• Task description: Within the records below is a range that opens at the line with "GaScO3; Pnma; neutral" and closes at the line with "Within ML-r2SCAN+rVV10, the". Return that range word for word, both ends included, and only that range.

Saved entries:
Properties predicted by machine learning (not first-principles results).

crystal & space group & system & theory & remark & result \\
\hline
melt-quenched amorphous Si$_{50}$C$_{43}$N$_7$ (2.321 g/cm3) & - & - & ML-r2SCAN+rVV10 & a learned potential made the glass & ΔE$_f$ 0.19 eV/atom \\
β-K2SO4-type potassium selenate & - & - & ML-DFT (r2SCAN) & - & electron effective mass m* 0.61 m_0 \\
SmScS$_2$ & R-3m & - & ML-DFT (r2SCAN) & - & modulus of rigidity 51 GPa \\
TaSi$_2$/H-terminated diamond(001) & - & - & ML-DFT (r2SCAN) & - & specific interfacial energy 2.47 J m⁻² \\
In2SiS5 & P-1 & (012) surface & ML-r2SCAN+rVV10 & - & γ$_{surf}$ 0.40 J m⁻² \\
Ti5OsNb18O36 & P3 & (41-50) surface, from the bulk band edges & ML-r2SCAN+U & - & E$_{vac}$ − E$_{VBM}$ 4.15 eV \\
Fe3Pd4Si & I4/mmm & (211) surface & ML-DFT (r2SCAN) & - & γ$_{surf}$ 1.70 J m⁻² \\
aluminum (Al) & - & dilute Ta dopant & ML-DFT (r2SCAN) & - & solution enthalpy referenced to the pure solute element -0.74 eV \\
* * *
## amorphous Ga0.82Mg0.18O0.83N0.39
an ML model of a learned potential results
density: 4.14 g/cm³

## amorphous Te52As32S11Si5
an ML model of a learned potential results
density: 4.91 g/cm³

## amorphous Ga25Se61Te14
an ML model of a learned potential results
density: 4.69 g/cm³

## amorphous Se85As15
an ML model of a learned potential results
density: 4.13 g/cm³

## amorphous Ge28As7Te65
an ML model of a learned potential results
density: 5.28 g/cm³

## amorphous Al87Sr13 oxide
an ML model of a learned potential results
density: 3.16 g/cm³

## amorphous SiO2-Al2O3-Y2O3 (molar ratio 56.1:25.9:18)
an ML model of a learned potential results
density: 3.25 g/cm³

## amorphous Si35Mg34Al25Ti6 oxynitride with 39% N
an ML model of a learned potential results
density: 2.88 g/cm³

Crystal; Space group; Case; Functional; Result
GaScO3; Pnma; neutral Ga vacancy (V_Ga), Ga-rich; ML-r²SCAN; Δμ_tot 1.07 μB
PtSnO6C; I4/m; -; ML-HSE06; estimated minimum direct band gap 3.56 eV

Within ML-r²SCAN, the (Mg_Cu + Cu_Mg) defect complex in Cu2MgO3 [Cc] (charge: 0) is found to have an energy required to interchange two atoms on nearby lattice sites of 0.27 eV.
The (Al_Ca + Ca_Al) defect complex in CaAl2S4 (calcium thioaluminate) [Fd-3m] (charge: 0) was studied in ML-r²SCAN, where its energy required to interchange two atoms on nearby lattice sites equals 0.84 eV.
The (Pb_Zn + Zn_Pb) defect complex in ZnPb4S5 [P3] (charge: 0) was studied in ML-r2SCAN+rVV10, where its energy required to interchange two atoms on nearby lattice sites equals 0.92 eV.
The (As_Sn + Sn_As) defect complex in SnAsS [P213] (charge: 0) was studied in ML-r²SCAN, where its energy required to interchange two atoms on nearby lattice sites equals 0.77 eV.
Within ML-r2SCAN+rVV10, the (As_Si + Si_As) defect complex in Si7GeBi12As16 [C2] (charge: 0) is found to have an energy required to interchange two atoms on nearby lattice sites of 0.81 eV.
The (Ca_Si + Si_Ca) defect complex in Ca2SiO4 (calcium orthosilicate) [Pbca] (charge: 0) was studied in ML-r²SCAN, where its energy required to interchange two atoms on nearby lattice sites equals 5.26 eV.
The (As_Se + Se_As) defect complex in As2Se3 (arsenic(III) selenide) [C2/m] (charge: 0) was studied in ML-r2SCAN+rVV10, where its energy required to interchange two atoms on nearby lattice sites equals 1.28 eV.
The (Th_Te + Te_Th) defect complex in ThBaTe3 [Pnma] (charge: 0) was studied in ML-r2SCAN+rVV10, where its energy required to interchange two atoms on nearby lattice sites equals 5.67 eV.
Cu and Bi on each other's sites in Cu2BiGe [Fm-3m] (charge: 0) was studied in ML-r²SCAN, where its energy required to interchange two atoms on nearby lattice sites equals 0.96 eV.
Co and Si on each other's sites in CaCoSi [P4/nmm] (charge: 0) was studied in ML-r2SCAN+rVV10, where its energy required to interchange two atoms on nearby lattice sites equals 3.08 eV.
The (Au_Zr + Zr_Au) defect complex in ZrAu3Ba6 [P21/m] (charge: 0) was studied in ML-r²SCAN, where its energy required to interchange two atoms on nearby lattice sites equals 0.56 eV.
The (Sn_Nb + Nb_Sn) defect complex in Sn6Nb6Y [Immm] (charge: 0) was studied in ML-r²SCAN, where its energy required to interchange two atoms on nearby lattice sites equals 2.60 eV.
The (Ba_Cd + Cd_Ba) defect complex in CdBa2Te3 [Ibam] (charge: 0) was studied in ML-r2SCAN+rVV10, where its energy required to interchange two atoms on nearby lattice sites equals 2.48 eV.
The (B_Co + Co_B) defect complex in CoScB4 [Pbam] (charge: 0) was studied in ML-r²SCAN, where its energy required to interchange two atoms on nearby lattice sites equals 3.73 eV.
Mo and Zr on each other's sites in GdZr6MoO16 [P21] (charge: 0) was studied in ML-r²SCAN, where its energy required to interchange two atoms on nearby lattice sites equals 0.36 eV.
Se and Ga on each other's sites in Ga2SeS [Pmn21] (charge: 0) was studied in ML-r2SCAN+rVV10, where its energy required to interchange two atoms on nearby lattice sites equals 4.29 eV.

• Response to the task:
GaScO3; Pnma; neutral Ga vacancy (V_Ga), Ga-rich; ML-r²SCAN; Δμ_tot 1.07 μB
PtSnO6C; I4/m; -; ML-HSE06; estimated minimum direct band gap 3.56 eV

Within ML-r²SCAN, the (Mg_Cu + Cu_Mg) defect complex in Cu2MgO3 [Cc] (charge: 0) is found to have an energy required to interchange two atoms on nearby lattice sites of 0.27 eV.
The (Al_Ca + Ca_Al) defect complex in CaAl2S4 (calcium thioaluminate) [Fd-3m] (charge: 0) was studied in ML-r²SCAN, where its energy required to interchange two atoms on nearby lattice sites equals 0.84 eV.
The (Pb_Zn + Zn_Pb) defect complex in ZnPb4S5 [P3] (charge: 0) was studied in ML-r2SCAN+rVV10, where its energy required to interchange two atoms on nearby lattice sites equals 0.92 eV.
The (As_Sn + Sn_As) defect complex in SnAsS [P213] (charge: 0) was studied in ML-r²SCAN, where its energy required to interchange two atoms on nearby lattice sites equals 0.77 eV.
Within ML-r2SCAN+rVV10, the (As_Si + Si_As) defect complex in Si7GeBi12As16 [C2] (charge: 0) is found to have an energy required to interchange two atoms on nearby lattice sites of 0.81 eV.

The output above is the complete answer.